_Your instructions_. Print the data that follows exactly, leaving nothing out.

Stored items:
========================

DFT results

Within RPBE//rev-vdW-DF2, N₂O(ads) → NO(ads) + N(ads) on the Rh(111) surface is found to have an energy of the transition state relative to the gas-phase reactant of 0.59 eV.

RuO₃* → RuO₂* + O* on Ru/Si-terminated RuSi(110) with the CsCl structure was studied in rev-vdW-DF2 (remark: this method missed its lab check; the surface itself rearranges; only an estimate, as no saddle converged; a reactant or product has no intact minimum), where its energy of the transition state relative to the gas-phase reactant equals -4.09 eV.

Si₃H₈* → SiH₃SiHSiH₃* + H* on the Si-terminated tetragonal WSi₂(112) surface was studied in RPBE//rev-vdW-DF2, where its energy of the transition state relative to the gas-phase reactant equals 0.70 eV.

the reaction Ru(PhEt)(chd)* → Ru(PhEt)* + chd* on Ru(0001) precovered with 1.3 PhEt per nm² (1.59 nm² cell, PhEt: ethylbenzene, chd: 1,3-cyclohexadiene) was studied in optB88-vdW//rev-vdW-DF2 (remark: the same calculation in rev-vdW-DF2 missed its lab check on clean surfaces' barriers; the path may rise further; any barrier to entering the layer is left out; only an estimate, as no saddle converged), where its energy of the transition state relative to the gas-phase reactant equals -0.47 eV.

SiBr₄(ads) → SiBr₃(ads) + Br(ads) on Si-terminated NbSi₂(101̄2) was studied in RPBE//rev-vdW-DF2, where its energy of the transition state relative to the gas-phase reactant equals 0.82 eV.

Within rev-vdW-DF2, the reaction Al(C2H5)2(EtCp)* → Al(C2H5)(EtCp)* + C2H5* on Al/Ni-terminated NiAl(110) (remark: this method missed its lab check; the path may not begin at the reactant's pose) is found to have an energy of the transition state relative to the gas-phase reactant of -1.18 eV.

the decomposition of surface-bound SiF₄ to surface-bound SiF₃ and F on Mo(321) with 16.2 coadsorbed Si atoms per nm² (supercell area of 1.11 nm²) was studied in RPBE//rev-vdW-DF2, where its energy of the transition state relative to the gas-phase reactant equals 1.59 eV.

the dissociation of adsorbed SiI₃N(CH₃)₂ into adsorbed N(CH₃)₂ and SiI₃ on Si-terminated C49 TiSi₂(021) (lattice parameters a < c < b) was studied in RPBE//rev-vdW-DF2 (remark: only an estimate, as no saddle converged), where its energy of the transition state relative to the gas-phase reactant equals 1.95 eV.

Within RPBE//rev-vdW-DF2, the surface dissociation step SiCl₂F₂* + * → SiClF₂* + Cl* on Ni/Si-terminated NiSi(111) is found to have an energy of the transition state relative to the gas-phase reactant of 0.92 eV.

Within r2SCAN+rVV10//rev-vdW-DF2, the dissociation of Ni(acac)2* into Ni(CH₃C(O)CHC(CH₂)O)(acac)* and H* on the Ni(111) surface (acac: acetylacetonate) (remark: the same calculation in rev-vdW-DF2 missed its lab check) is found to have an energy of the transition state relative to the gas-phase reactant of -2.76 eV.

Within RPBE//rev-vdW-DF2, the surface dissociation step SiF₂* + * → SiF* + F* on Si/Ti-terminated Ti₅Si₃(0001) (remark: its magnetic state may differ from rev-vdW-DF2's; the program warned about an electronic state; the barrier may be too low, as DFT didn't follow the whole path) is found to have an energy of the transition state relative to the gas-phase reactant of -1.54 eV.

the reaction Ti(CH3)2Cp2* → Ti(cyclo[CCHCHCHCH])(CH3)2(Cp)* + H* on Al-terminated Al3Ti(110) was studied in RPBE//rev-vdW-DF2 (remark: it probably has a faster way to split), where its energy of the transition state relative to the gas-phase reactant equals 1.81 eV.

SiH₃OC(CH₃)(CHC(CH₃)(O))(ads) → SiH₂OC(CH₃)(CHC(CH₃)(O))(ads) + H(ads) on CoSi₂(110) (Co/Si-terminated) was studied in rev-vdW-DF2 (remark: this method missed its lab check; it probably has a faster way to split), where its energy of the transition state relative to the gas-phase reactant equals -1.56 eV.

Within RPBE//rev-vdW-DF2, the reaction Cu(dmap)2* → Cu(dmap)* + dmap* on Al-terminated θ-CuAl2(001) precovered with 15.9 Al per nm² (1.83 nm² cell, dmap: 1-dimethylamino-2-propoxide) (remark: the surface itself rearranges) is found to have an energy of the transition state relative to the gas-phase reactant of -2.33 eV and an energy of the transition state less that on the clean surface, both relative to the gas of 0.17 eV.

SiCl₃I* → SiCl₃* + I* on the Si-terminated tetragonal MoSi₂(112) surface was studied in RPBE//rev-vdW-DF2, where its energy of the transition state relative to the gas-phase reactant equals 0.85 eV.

========================

_Written solution_.
DFT results

Within RPBE//rev-vdW-DF2, N₂O(ads) → NO(ads) + N(ads) on the Rh(111) surface is found to have an energy of the transition state relative to the gas-phase reactant of 0.59 eV.

RuO₃* → RuO₂* + O* on Ru/Si-terminated RuSi(110) with the CsCl structure was studied in rev-vdW-DF2 (remark: this method missed its lab check; the surface itself rearranges; only an estimate, as no saddle converged; a reactant or product has no intact minimum), where its energy of the transition state relative to the gas-phase reactant equals -4.09 eV.

Si₃H₈* → SiH₃SiHSiH₃* + H* on the Si-terminated tetragonal WSi₂(112) surface was studied in RPBE//rev-vdW-DF2, where its energy of the transition state relative to the gas-phase reactant equals 0.70 eV.

the reaction Ru(PhEt)(chd)* → Ru(PhEt)* + chd* on Ru(0001) precovered with 1.3 PhEt per nm² (1.59 nm² cell, PhEt: ethylbenzene, chd: 1,3-cyclohexadiene) was studied in optB88-vdW//rev-vdW-DF2 (remark: the same calculation in rev-vdW-DF2 missed its lab check on clean surfaces' barriers; the path may rise further; any barrier to entering the layer is left out; only an estimate, as no saddle converged), where its energy of the transition state relative to the gas-phase reactant equals -0.47 eV.

SiBr₄(ads) → SiBr₃(ads) + Br(ads) on Si-terminated NbSi₂(101̄2) was studied in RPBE//rev-vdW-DF2, where its energy of the transition state relative to the gas-phase reactant equals 0.82 eV.

Within rev-vdW-DF2, the reaction Al(C2H5)2(EtCp)* → Al(C2H5)(EtCp)* + C2H5* on Al/Ni-terminated NiAl(110) (remark: this method missed its lab check; the path may not begin at the reactant's pose) is found to have an energy of the transition state relative to the gas-phase reactant of -1.18 eV.

the decomposition of surface-bound SiF₄ to surface-bound SiF₃ and F on Mo(321) with 16.2 coadsorbed Si atoms per nm² (supercell area of 1.11 nm²) was studied in RPBE//rev-vdW-DF2, where its energy of the transition state relative to the gas-phase reactant equals 1.59 eV.

the dissociation of adsorbed SiI₃N(CH₃)₂ into adsorbed N(CH₃)₂ and SiI₃ on Si-terminated C49 TiSi₂(021) (lattice parameters a < c < b) was studied in RPBE//rev-vdW-DF2 (remark: only an estimate, as no saddle converged), where its energy of the transition state relative to the gas-phase reactant equals 1.95 eV.

Within RPBE//rev-vdW-DF2, the surface dissociation step SiCl₂F₂* + * → SiClF₂* + Cl* on Ni/Si-terminated NiSi(111) is found to have an energy of the transition state relative to the gas-phase reactant of 0.92 eV.

Within r2SCAN+rVV10//rev-vdW-DF2, the dissociation of Ni(acac)2* into Ni(CH₃C(O)CHC(CH₂)O)(acac)* and H* on the Ni(111) surface (acac: acetylacetonate) (remark: the same calculation in rev-vdW-DF2 missed its lab check) is found to have an energy of the transition state relative to the gas-phase reactant of -2.76 eV.

Within RPBE//rev-vdW-DF2, the surface dissociation step SiF₂* + * → SiF* + F* on Si/Ti-terminated Ti₅Si₃(0001) (remark: its magnetic state may differ from rev-vdW-DF2's; the program warned about an electronic state; the barrier may be too low, as DFT didn't follow the whole path) is found to have an energy of the transition state relative to the gas-phase reactant of -1.54 eV.

the reaction Ti(CH3)2Cp2* → Ti(cyclo[CCHCHCHCH])(CH3)2(Cp)* + H* on Al-terminated Al3Ti(110) was studied in RPBE//rev-vdW-DF2 (remark: it probably has a faster way to split), where its energy of the transition state relative to the gas-phase reactant equals 1.81 eV.

SiH₃OC(CH₃)(CHC(CH₃)(O))(ads) → SiH₂OC(CH₃)(CHC(CH₃)(O))(ads) + H(ads) on CoSi₂(110) (Co/Si-terminated) was studied in rev-vdW-DF2 (remark: this method missed its lab check; it probably has a faster way to split), where its energy of the transition state relative to the gas-phase reactant equals -1.56 eV.

Within RPBE//rev-vdW-DF2, the reaction Cu(dmap)2* → Cu(dmap)* + dmap* on Al-terminated θ-CuAl2(001) precovered with 15.9 Al per nm² (1.83 nm² cell, dmap: 1-dimethylamino-2-propoxide) (remark: the surface itself rearranges) is found to have an energy of the transition state relative to the gas-phase reactant of -2.33 eV and an energy of the transition state less that on the clean surface, both relative to the gas of 0.17 eV.

SiCl₃I* → SiCl₃* + I* on the Si-terminated tetragonal MoSi₂(112) surface was studied in RPBE//rev-vdW-DF2, where its energy of the transition state relative to the gas-phase reactant equals 0.85 eV.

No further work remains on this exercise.